(PROBLEM DESCRIPTION)
Using the records below, quote only the span that opens with the line containing "about -1.3 eV." and closes with the line containing "We consider a", exactly and inclusively.

Saved entries:
----
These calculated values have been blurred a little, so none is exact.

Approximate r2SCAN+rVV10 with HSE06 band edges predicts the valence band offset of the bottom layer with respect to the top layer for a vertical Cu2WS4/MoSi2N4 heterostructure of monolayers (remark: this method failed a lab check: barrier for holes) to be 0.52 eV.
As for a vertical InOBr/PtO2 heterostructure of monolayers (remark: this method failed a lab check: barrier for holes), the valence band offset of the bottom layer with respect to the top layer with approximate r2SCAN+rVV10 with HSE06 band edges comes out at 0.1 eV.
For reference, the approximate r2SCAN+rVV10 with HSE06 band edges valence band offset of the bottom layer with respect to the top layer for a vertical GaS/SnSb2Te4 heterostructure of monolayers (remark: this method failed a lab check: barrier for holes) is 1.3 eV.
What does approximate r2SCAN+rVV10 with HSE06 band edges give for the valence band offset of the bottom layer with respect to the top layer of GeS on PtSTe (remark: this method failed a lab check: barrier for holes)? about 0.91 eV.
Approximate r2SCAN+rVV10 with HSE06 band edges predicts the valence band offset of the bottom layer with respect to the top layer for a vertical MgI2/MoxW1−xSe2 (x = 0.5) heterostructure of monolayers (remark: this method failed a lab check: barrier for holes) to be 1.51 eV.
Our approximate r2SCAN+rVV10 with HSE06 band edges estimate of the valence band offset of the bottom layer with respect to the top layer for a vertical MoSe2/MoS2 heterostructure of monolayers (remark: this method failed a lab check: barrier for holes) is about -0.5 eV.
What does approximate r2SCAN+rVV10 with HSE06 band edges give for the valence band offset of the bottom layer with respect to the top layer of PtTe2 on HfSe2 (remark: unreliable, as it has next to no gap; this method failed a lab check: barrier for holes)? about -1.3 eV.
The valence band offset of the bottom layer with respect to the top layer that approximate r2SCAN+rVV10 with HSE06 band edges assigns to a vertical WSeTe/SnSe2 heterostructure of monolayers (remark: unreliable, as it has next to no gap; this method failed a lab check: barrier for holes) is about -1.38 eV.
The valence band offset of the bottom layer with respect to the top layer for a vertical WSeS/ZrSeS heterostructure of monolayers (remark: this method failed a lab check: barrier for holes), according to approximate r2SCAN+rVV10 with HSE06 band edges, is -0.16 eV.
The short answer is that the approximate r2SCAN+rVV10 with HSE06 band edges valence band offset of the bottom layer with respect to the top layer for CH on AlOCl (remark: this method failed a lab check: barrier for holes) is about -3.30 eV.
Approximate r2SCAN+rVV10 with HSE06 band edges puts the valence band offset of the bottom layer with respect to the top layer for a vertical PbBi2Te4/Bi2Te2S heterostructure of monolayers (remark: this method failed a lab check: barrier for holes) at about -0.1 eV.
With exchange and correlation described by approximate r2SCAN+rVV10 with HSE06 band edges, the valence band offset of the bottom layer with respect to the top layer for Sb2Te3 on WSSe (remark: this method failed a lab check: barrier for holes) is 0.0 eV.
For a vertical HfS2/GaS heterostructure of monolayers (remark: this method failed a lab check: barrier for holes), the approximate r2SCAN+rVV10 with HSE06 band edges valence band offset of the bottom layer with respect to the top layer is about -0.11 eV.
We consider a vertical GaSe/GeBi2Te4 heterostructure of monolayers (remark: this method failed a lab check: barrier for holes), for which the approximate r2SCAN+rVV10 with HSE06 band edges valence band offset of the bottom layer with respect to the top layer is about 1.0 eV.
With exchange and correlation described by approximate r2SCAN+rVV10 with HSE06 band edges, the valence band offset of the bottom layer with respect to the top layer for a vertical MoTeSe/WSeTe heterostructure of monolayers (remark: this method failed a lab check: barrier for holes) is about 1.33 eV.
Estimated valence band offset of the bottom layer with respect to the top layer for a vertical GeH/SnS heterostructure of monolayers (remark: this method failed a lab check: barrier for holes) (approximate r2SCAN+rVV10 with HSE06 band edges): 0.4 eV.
----
(TASK ANSWER)
What does approximate r2SCAN+rVV10 with HSE06 band edges give for the valence band offset of the bottom layer with respect to the top layer of PtTe2 on HfSe2 (remark: unreliable, as it has next to no gap; this method failed a lab check: barrier for holes)? about -1.3 eV.
The valence band offset of the bottom layer with respect to the top layer that approximate r2SCAN+rVV10 with HSE06 band edges assigns to a vertical WSeTe/SnSe2 heterostructure of monolayers (remark: unreliable, as it has next to no gap; this method failed a lab check: barrier for holes) is about -1.38 eV.
The valence band offset of the bottom layer with respect to the top layer for a vertical WSeS/ZrSeS heterostructure of monolayers (remark: this method failed a lab check: barrier for holes), according to approximate r2SCAN+rVV10 with HSE06 band edges, is -0.16 eV.
The short answer is that the approximate r2SCAN+rVV10 with HSE06 band edges valence band offset of the bottom layer with respect to the top layer for CH on AlOCl (remark: this method failed a lab check: barrier for holes) is about -3.30 eV.
Approximate r2SCAN+rVV10 with HSE06 band edges puts the valence band offset of the bottom layer with respect to the top layer for a vertical PbBi2Te4/Bi2Te2S heterostructure of monolayers (remark: this method failed a lab check: barrier for holes) at about -0.1 eV.
With exchange and correlation described by approximate r2SCAN+rVV10 with HSE06 band edges, the valence band offset of the bottom layer with respect to the top layer for Sb2Te3 on WSSe (remark: this method failed a lab check: barrier for holes) is 0.0 eV.
For a vertical HfS2/GaS heterostructure of monolayers (remark: this method failed a lab check: barrier for holes), the approximate r2SCAN+rVV10 with HSE06 band edges valence band offset of the bottom layer with respect to the top layer is about -0.11 eV.
We consider a vertical GaSe/GeBi2Te4 heterostructure of monolayers (remark: this method failed a lab check: barrier for holes), for which the approximate r2SCAN+rVV10 with HSE06 band edges valence band offset of the bottom layer with respect to the top layer is about 1.0 eV.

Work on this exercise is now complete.